Task:
Nothing past the line containing "O 8.939 10.507 14.848" belongs in the output. Copy exactly every line of the data below from the first up to and including it.

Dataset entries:
[Start of section]
O 1.28 3.683 13.301
O 7.601 8.728 13.316
O 10.56 7.402 13.427
Zn 10.317 10.475 13.466
Zn 3.322 10.227 13.597
O 9.686 4.117 13.674
Hf 0.237 5.459 13.851
Hf 1.397 1.904 14.095
O 2.104 8.581 14.072
O 4.42 5.179 14.347
Hf 7.275 0.557 14.39
Zn 8.966 7.768 14.462
Hf 3.21 6.836 14.703
O 5.599 1.842 14.796
O 8.939 10.507 14.848
O 4.947 7.862 14.951
O 0.561 10.87 15.029
Hf 5.77 3.87 15.055
O 8.357 1.997 15.339
O 1.693 5.577 15.343
O 5.999 10.425 15.413
O 2.844 2.27 15.498
O 7.363 4.899 15.514
O 3.254 10.471 15.507
O 0.108 2.32 15.627
O 10.141 5.786 15.595
Hf 9.209 3.958 15.745
Hf 9.915 0.788 16.147
O 7.976 7.824 16.075
Hf 4.474 0.873 16.203
Hf 1.526 9.413 16.159
Hf 6.149 8.683 16.511
O 2.684 7.62 16.585
O 10.975 8.015 16.647
O 5.405 3.829 17.02
O 10.979 4.051 17.134
Hf 0.698 6.122 17.066
Hf 1.775 2.948 17.161
O 5.453 7.024 17.532
O 10.211 10.296 17.494
O 5.901 1.093 17.632
O 8.458 4.173 17.646
Hf 9.153 8.409 17.726
Hf 6.86 5.484 17.791
O 9.449 1.73 17.903
O 3.462 1.835 17.905
O 7.513 9.608 17.896
O 2.184 10.04 17.871
O 2.204 4.769 18.011
O 4.951 9.569 18.001
O 0.99 1.667 18.47
Hf 3.641 7.993 18.451
O 8.228 6.768 18.626
Hf 5.258 2.752 18.822
Hf 10.017 3.564 18.91
O 10.738 5.721 18.902
O 1.631 7.458 18.981
Hf 6.391 10.851 19.236
Hf 10.053 0.32 19.267
Hf 2.646 0.43 19.342
O 6.086 4.667 19.411
O 10.116 8.393 19.531
O 3.812 6.385 19.683
O 6.899 2.012 19.802
Hf 1.75 5.559 19.927
O 4.598 0.863 19.992
O 3.208 9.358 20.101
O 8.337 10.732 20.119
O 8.814 4.466 20.235
O 0.771 10.719 20.173
O 0.709 3.825 20.281
O 4.175 3.388 20.442
Hf 9.442 6.445 20.43
O 9.855 2 20.459
Hf 0.955 8.707 20.536
O 6.117 9.701 20.964
O 2.324 1.578 21.113
Hf 4.708 5.271 21.203
Hf 7.569 3.21 21.285
O 0.386 6.736 21.267
O 8.029 7.64 21.287
Hf 0.522 2.254 21.555
O 2.622 5.528 21.751
Hf 8.092 9.575 21.82
Hf 4.341 9.001 21.881
O 10.26 9.431 21.925
Hf 4.174 1.97 22.016
O 6.612 4.86 21.977
O 5.268 7.136 22.019
O 2.263 8.381 22.166
O 9.121 5.671 22.431
O 6.191 2.103 22.498
O 4.177 10.927 22.518
O 8.669 2.801 22.936
O 4.22 3.944 22.911
Hf 7.229 6.632 22.934
O 0.448 3.465 23.123
Hf 1.61 6.704 23.096
O 0.416 0.905 23.237
O 7.218 8.65 23.5
O 8.665 10.725 23.485
Hf 10.654 10.115 23.742
Hf 9.622 4.378 23.886
O 3.15 1.693 24.013
O 0.305 8.163 23.962
O 4.279 8.9 24.017
Hf 7.086 2.171 24.401
O 3.105 6.337 24.402
O 0.303 5.76 24.529
O 5.799 5.932 24.465
Hf 3.911 10.839 24.562
O 6.058 0.278 24.663
Hf 1.251 2.171 24.666
O 8.502 6.483 24.703
Hf 4.131 4.46 24.798
O 1.917 10.265 24.95
O 8.016 3.887 25.084
Hf 7.488 9.94 25.152
O 5.412 2.975 25.393
Hf 10.181 7.331 25.408
Hf 4.644 7.433 25.357
O 10.657 3.481 25.519
O 2.318 3.803 25.485
O 9.593 9.388 25.507
Zn 7.199 5.458 25.82
O 8.187 1.25 25.877
O 6.3 8.361 25.955

A periodic cell (Ga30Hf40In10O159Zn20), relaxed in r2SCAN:
259
Lattice="11 0 0 0 11 0 0 0 25.96" pbc="T T T"
O 6.311 8.365 0.007
Ga 0.88 4.802 0.24
O 0.612 1.291 0.354
Ga 1.825 9.306 0.542
O 4.511 5.71 0.748
O 4.277 10.981 0.653
O 0.63 7.936 0.755
O 3.477 8.442 0.907
Zn 4.757 1.88 0.984
O 10.269 5.779 0.964
In 9.672 2.465 1.054
O 7.68 9.946 1.344
Zn 7.259 0.845 1.712
O 1.837 5.497 1.713
O 7.181 5.867 1.684
Zn 7.105 7.955 1.784
In 9.787 9.85 1.793
O 1.027 10.335 1.891
Ga 1.38 1.31 2.088
O 6.207 2.625 2.131
Zn 5.708 4.581 2.092
Ga 4.513 9.768 2.076
O 3.144 2.031 2.152
O 0.572 3.064 2.327
Ga 0.493 6.769 2.276
O 9.106 7.797 2.26
O 9.327 0.883 2.422
Ga 8.895 5.596 2.497
In 3.453 6.787 2.462
O 8.864 3.717 2.559
Zn 2.655 3.838 2.704
O 5.245 8.088 2.838
O 5.748 0.072 2.969
O 1.674 7.87 3.156
O 4.241 4.934 3.385
O 3.336 10.155 3.444
Zn 7.526 2.84 3.631
O 10.562 5.804 3.569
Zn 4.009 0.997 3.685
Ga 1.484 9.69 3.692
Ga 0.168 4.082 3.855
O 10.306 9.686 3.936
O 1.172 0.795 3.993
O 8.107 6.152 4.181
In 10.073 0.842 4.434
In 9.083 7.994 4.427
O 1.894 4.285 4.544
Ga 6.735 10.682 4.45
Ga 5.46 7.94 4.687
O 7.118 8.925 4.654
O 7.985 1.047 4.843
O 3.46 6.974 4.834
O 10.26 2.975 4.999
O 6.558 3.622 5.064
Ga 3.426 5.132 5.138
O 3.648 1.992 5.227
Ga 7.169 5.275 5.433
O 1.653 9.423 5.553
O 5.842 6.489 5.703
O 5.877 0.279 5.964
In 1.859 1.313 5.987
Zn 4.986 2.985 6.109
Ga 2.789 8.13 6.074
O 4.593 8.782 6.315
O 10.825 0.338 6.423
O 9.744 7.988 6.388
Ga 7.448 1.212 6.695
Zn 0.068 9.337 6.654
Ga 10.365 3.488 6.77
O 3.993 4.599 6.809
O 7.971 5.303 7.097
O 10.594 5.27 7.05
Ga 4.739 10.462 7.122
O 0.938 2.655 7.338
O 3.04 0.131 7.389
O 8.966 2.357 7.395
Zn 5.675 7.316 7.398
O 6.23 2.375 7.499
Ga 9.171 6.671 7.527
O 2.051 7.538 7.644
O 8.298 10.804 7.673
Ga 9.921 0.71 7.998
Zn 0.964 5.948 8.109
O 7.423 7.73 8.19
In 7.471 3.808 8.476
O 0.482 9.839 8.589
Ga 4.067 4.736 8.735
O 5.767 10.512 8.657
Ga 7.491 9.518 8.808
O 4.524 6.844 8.879
Ga 2.219 10.468 8.907
Zn 5.445 1.666 9.11
Zn 1.627 2.661 9.056
O 3.707 2.902 9.076
O 10.295 6.955 9.098
O 5.864 4.762 9.373
Ga 2.852 7.546 9.377
O 2.354 5.56 9.476
O 9.223 4.21 9.575
O 3.498 9.329 9.58
O 10.184 1.189 9.71
Ga 10.805 8.717 9.923
O 9.031 9.35 10.042
O 1.981 0.826 10.072
O 7.269 2.3 10.06
In 6.287 6.675 10.128
Ga 9.041 2.462 10.494
Ga 9.682 5.744 10.458
O 6.519 8.901 10.46
O 1.399 7.902 10.589
Ga 4.972 10.046 10.615
O 4.968 0.938 10.824
O 1.329 3.251 10.852
O 8.227 6.697 11.017
Zn 0.4 0.497 11.135
In 3.291 2.22 11.165
Ga 1.9 5.013 11.34
Ga 8.136 8.542 11.439
O 3.639 4.287 11.555
O 10.985 5.395 11.681
Zn 6.391 2.088 11.848
O 0.045 9.628 11.817
O 5.46 6.594 12.022
In 10.486 3.062 12.35
O 4.59 9.47 12.318
Ga 1.152 8.128 12.495
O 7.41 0.72 12.645
Ga 4.984 4.948 12.569
O 2.07 6.387 12.783
O 0.27 1.159 13.024
O 3.142 1.21 12.965
O 5.907 3.471 13.133
Zn 5.799 8.198 13.158
O 7.72 8.618 13.16
O 1.198 3.731 13.521
O 10.617 7.539 13.505
Zn 3.494 10.341 13.539
Zn 10.347 10.444 13.47
O 9.581 4.295 13.8
Hf 0.158 5.598 13.895
O 2.228 8.672 13.996
Hf 1.874 2.012 14.237
O 4.286 5.239 14.304
Hf 7.303 0.703 14.516
Zn 9.053 8.131 14.486
Hf 3.213 6.911 14.627
O 5.024 7.84 14.906
O 8.894 10.51 14.866
O 5.624 1.759 15.203
O 0.314 10.392 15.154
O 8.665 2.08 15.341
Hf 5.215 3.714 15.266
O 1.637 5.778 15.304
O 6.063 10.305 15.382
O 3.038 10.864 15.368
O 3.154 2.958 15.564
Hf 8.873 4.134 15.71
O 6.994 4.812 15.661
O 10.066 5.833 15.706
O 0.785 1.774 15.928
O 8.069 7.87 16.084
Hf 10.052 0.73 16.153
Hf 1.603 9.353 16.158
Hf 4.653 0.416 16.469
Hf 6.208 8.571 16.465
O 2.821 7.656 16.565
O 0.036 8.012 16.803
O 0.027 3.92 17.024
Hf 0.639 6.058 17.056
Hf 1.903 2.924 17.271
O 5.273 3.898 17.282
O 5.484 7.044 17.632
O 4.797 9.65 17.645
O 10.009 10.294 17.604
O 8.444 4.182 17.704
O 6.085 1.066 17.779
Hf 9.146 8.383 17.806
O 3.535 1.67 17.899
O 9.597 1.737 17.922
Hf 6.786 5.41 17.893
O 2.167 10.082 17.878
O 2.189 4.808 18.019
O 7.397 9.47 18.057
Hf 3.666 7.974 18.453
O 1.089 1.712 18.735
O 8.214 6.72 18.673
Hf 5.298 2.676 18.925
Hf 10.082 3.554 18.863
O 10.754 5.68 18.896
O 1.696 7.471 19.036
Hf 10.165 0.369 19.309
Hf 2.689 0.396 19.403
Hf 6.565 10.885 19.379
O 6.169 4.572 19.588
O 10.131 8.314 19.601
O 3.863 6.33 19.688
O 6.988 1.977 19.909
Hf 1.798 5.567 19.938
O 4.67 0.845 20.056
O 3.393 9.336 20.069
O 8.876 4.428 20.24
O 0.838 10.645 20.217
O 8.461 10.727 20.193
O 0.753 3.859 20.316
Hf 9.458 6.393 20.44
O 9.883 2.023 20.513
O 4.15 3.355 20.473
Hf 0.939 8.658 20.572
O 6.208 9.695 21.041
O 2.372 1.519 21.199
Hf 4.739 5.236 21.241
Hf 7.636 3.237 21.322
O 0.409 6.687 21.297
O 8.077 7.609 21.335
Hf 0.584 2.287 21.546
O 2.666 5.524 21.773
Hf 4.401 8.973 21.888
Hf 8.182 9.54 21.878
O 5.316 7.114 22.031
O 10.318 9.405 21.975
Hf 4.208 1.945 22.061
O 6.631 4.835 22.08
O 2.308 8.357 22.148
O 9.14 5.614 22.44
O 6.219 2.092 22.533
O 4.213 10.894 22.537
O 4.233 3.922 22.939
O 8.68 2.793 23.002
Hf 7.268 6.607 22.958
O 0.474 3.466 23.141
Hf 1.639 6.687 23.107
O 0.441 0.907 23.243
O 8.724 10.707 23.527
O 7.292 8.625 23.551
Hf 10.722 10.113 23.785
Hf 9.645 4.366 23.928
O 3.179 1.664 24.049
O 0.323 8.138 23.968
O 4.299 8.864 24.027
Hf 7.098 2.151 24.417
O 3.13 6.319 24.417
O 0.334 5.743 24.549
O 5.82 5.916 24.494
Hf 3.921 10.802 24.564
O 6.068 0.253 24.671
Hf 1.269 2.16 24.667
O 8.541 6.398 24.711
Hf 4.144 4.449 24.822
O 1.907 10.223 24.927
O 8.086 3.81 25.199
Hf 7.518 9.946 25.176
O 5.434 2.97 25.405
Hf 10.2 7.313 25.419
Hf 4.67 7.412 25.376
O 10.701 3.461 25.531
O 2.345 3.784 25.511
O 9.64 9.373 25.549
Zn 7.209 5.394 25.815
O 8.193 1.178 25.874

A periodic cell (Ga30Hf40In10O159Zn20), relaxed in r2SCAN:
259
Lattice="11 0 0 0 11 0 0 0 25.96" pbc="T T T"
O 6.324 8.342 0.006
Ga 0.876 4.795 0.233
O 0.615 1.281 0.355
Ga 1.829 9.306 0.557
O 4.519 5.705 0.747
O 4.285 10.97 0.663
O 0.605 7.959 0.78
O 3.481 8.437 0.915
Zn 4.766 1.869 1.003
O 10.279 5.786 0.957
In 9.684 2.448 1.071
O 7.681 9.937 1.339
Zn 7.269 0.837 1.732
O 1.845 5.489 1.7
O 7.178 5.859 1.717
Zn 7.084 7.956 1.802
In 9.778 9.832 1.808
O 1.03 10.334 1.912
Ga 1.378 1.293 2.099
Zn 5.714 4.568 2.118
Ga 4.508 9.767 2.104
O 3.141 2.016 2.164
O 6.214 2.617 2.151
O 0.572 3.046 2.324
Ga 0.507 6.753 2.276
O 9.064 7.772 2.304
O 9.317 0.873 2.447
In 3.466 6.773 2.469
O 8.88 3.724 2.559
Ga 8.885 5.609 2.551
Zn 2.642 3.829 2.693
O 5.238 8.08 2.868
O 5.754 0.065 2.985
O 1.695 7.856 3.154
O 4.228 4.916 3.387
O 3.33 10.165 3.47
Zn 7.55 2.863 3.648
O 10.575 5.789 3.562
Zn 4.028 1.009 3.703
Ga 1.482 9.673 3.71
Ga 0.144 4.057 3.85
O 10.283 9.68 3.941
O 1.147 0.787 4.017
O 8.142 6.097 4.29
In 10.053 0.802 4.485
O 1.879 4.243 4.54
In 9.047 7.993 4.456
Ga 6.724 10.701 4.492
Ga 5.449 7.922 4.729
O 7.094 8.938 4.684
O 7.981 1.061 4.894
O 3.47 6.941 4.866
O 10.225 2.947 4.99
O 6.584 3.633 5.081
Ga 3.412 5.091 5.142
O 3.675 2.007 5.247
Ga 7.196 5.251 5.585
O 1.588 9.367 5.556
O 5.882 6.504 5.772
O 5.838 0.345 5.966
In 1.839 1.383 5.952
Zn 5.038 2.983 6.139
Ga 2.755 8.101 6.081
O 4.554 8.796 6.322
O 9.765 7.977 6.376
O 10.787 0.371 6.537
Ga 7.435 1.274 6.74
Ga 10.354 3.483 6.749
Zn 0.024 9.367 6.708
O 3.995 4.57 6.807
O 10.543 5.253 7.021
Ga 4.616 10.523 7.038
O 2.897 0.11 7.329
O 0.973 2.739 7.273
O 7.92 5.282 7.311
O 9.024 2.4 7.536
Ga 9.091 6.729 7.531
Zn 5.708 7.362 7.456
O 6.296 2.478 7.561
O 1.974 7.561 7.651
O 8.222 10.89 7.748
Zn 0.912 5.934 8.091
O 7.465 7.885 8.123
Ga 9.879 0.707 8.162
O 5.571 10.686 8.601
Ga 4.14 4.77 8.718
O 0.275 9.865 8.709
In 7.644 3.712 8.789
O 4.465 6.762 8.821
Ga 7.175 9.612 8.831
Ga 2.067 10.457 8.854
Zn 1.706 2.792 8.95
O 10.263 6.881 9.031
Zn 5.354 1.666 9.086
O 3.724 2.942 9.085
Ga 2.803 7.522 9.362
O 5.912 4.73 9.495
O 2.32 5.555 9.477
O 3.347 9.346 9.551
O 1.922 0.922 9.917
O 9.996 1.196 10.003
O 7.141 2.107 10.115
Ga 10.739 8.601 10.077
O 9.188 4.117 10.19
In 6.191 6.694 10.209
O 6.08 8.771 10.229
O 8.196 10.113 10.321
Ga 9.617 5.867 10.476
O 1.397 7.897 10.619
Ga 4.776 10.013 10.636
Ga 8.318 0.855 10.745
O 1.235 3.32 10.739
O 4.869 0.938 10.905
O 8.134 6.79 10.955
In 3.202 2.219 11.136
Zn 0.525 0.58 11.171
Ga 1.89 5.075 11.357
Ga 8.652 8.576 11.38
O 3.579 4.25 11.586
O 10.983 5.51 11.649
Zn 6.182 2.21 11.84
In 10.361 3.313 11.828
O 5.339 6.631 12.09
O 0.443 9.879 12.07
O 4.554 9.568 12.403
O 7.702 1.052 12.511
Ga 1.193 8.191 12.53
Ga 4.893 4.982 12.597
O 2.107 6.466 12.781
O 2.793 1.166 12.901
O 10.929 1.529 12.854
O 7.776 8.767 12.978
O 5.854 3.515 13.141
Zn 5.876 8.286 13.068
O 1.246 3.932 13.303
O 10.613 7.594 13.49
Zn 10.47 10.635 13.5
O 9.569 4.235 13.616
Zn 3.359 10.378 13.576
Hf 0.133 5.641 13.838
Hf 1.677 2.24 14.108
O 2.213 8.679 14.095
O 4.245 5.231 14.345
Hf 7.348 0.725 14.429
Zn 9.018 8.285 14.39
Hf 3.246 6.952 14.64
O 8.945 10.566 14.798
O 5.084 7.87 14.857
O 5.638 1.733 15.096
O 0.399 10.54 15.184
Hf 5.164 3.694 15.254
O 1.62 5.808 15.263
O 8.574 2.065 15.356
O 6.2 10.328 15.37
O 3.099 2.942 15.47
O 3.125 10.743 15.462
Hf 8.793 4.146 15.56
O 6.946 4.826 15.57
O 10.056 5.75 15.632
O 0.676 1.939 15.813
O 8.112 7.906 16.022
Hf 10.046 0.775 16.168
Hf 1.6 9.342 16.168
Hf 4.723 0.403 16.445
Hf 6.239 8.555 16.431
O 2.854 7.651 16.571
O 0.035 7.976 16.767
Hf 0.639 6.011 17.016
O 0.073 3.933 17.061
Hf 1.919 2.913 17.227
O 5.285 3.868 17.248
O 8.463 4.191 17.579
O 5.516 7.035 17.601
O 4.867 9.656 17.644
O 10.059 10.295 17.573
O 6.137 1.078 17.763
Hf 9.172 8.373 17.779
O 3.571 1.659 17.851
O 9.579 1.734 17.926
Hf 6.801 5.404 17.866
O 2.212 9.99 17.916
O 2.224 4.799 17.982
O 7.442 9.464 18.041
Hf 3.681 7.993 18.449
O 1.111 1.635 18.625
O 8.232 6.714 18.632
Hf 10.07 3.56 18.827
Hf 5.317 2.664 18.914
O 10.766 5.692 18.887
O 1.714 7.472 19.045
Hf 10.181 0.351 19.303
Hf 2.713 0.378 19.372
Hf 6.583 10.868 19.356
O 6.168 4.577 19.547
O 10.138 8.321 19.587
O 3.876 6.327 19.666
O 7.001 1.975 19.915
Hf 1.808 5.561 19.905
O 4.686 0.838 20.027
O 3.434 9.337 20.076
O 8.85 4.428 20.182
O 0.855 10.642 20.212
O 8.475 10.72 20.186
O 0.771 3.828 20.253
Hf 9.464 6.386 20.422
O 9.913 2.017 20.491
O 4.173 3.347 20.465
Hf 0.945 8.651 20.568
O 6.224 9.692 21.032
O 2.383 1.523 21.161
Hf 4.738 5.233 21.221
Hf 7.651 3.231 21.328
O 0.407 6.678 21.288
O 8.089 7.599 21.328
Hf 0.599 2.289 21.539
O 2.665 5.511 21.747
Hf 4.419 8.973 21.891
Hf 8.191 9.533 21.873
O 5.322 7.106 22.025
O 10.328 9.397 21.974
Hf 4.215 1.942 22.056
O 6.628 4.828 22.053
O 2.32 8.345 22.138
O 9.131 5.575 22.41
O 6.224 2.094 22.534
O 4.226 10.895 22.537
O 4.232 3.917 22.934
Hf 7.266 6.595 22.948
O 8.693 2.775 23
O 0.482 3.464 23.131
Hf 1.648 6.676 23.094
O 0.451 0.899 23.233
O 7.29 8.615 23.541
O 8.731 10.694 23.527
Hf 10.73 10.107 23.785
Hf 9.642 4.362 23.926
O 3.177 1.658 24.039
O 0.345 8.134 23.971
O 4.304 8.863 24.032
Hf 7.099 2.147 24.425
O 3.138 6.311 24.404
O 0.337 5.735 24.535
O 5.83 5.908 24.494
Hf 3.928 10.8 24.57
O 6.075 0.244 24.674
Hf 1.269 2.152 24.666
O 8.554 6.391 24.692
Hf 4.15 4.44 24.82
O 1.914 10.222 24.939
O 8.064 3.826 25.174
Hf 7.521 9.931 25.174
O 5.428 2.954 25.412
Hf 10.212 7.305 25.412
Hf 4.671 7.405 25.378
O 10.694 3.451 25.529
[End of section]
Exercise solution:
O 1.28 3.683 13.301
O 7.601 8.728 13.316
O 10.56 7.402 13.427
Zn 10.317 10.475 13.466
Zn 3.322 10.227 13.597
O 9.686 4.117 13.674
Hf 0.237 5.459 13.851
Hf 1.397 1.904 14.095
O 2.104 8.581 14.072
O 4.42 5.179 14.347
Hf 7.275 0.557 14.39
Zn 8.966 7.768 14.462
Hf 3.21 6.836 14.703
O 5.599 1.842 14.796
O 8.939 10.507 14.848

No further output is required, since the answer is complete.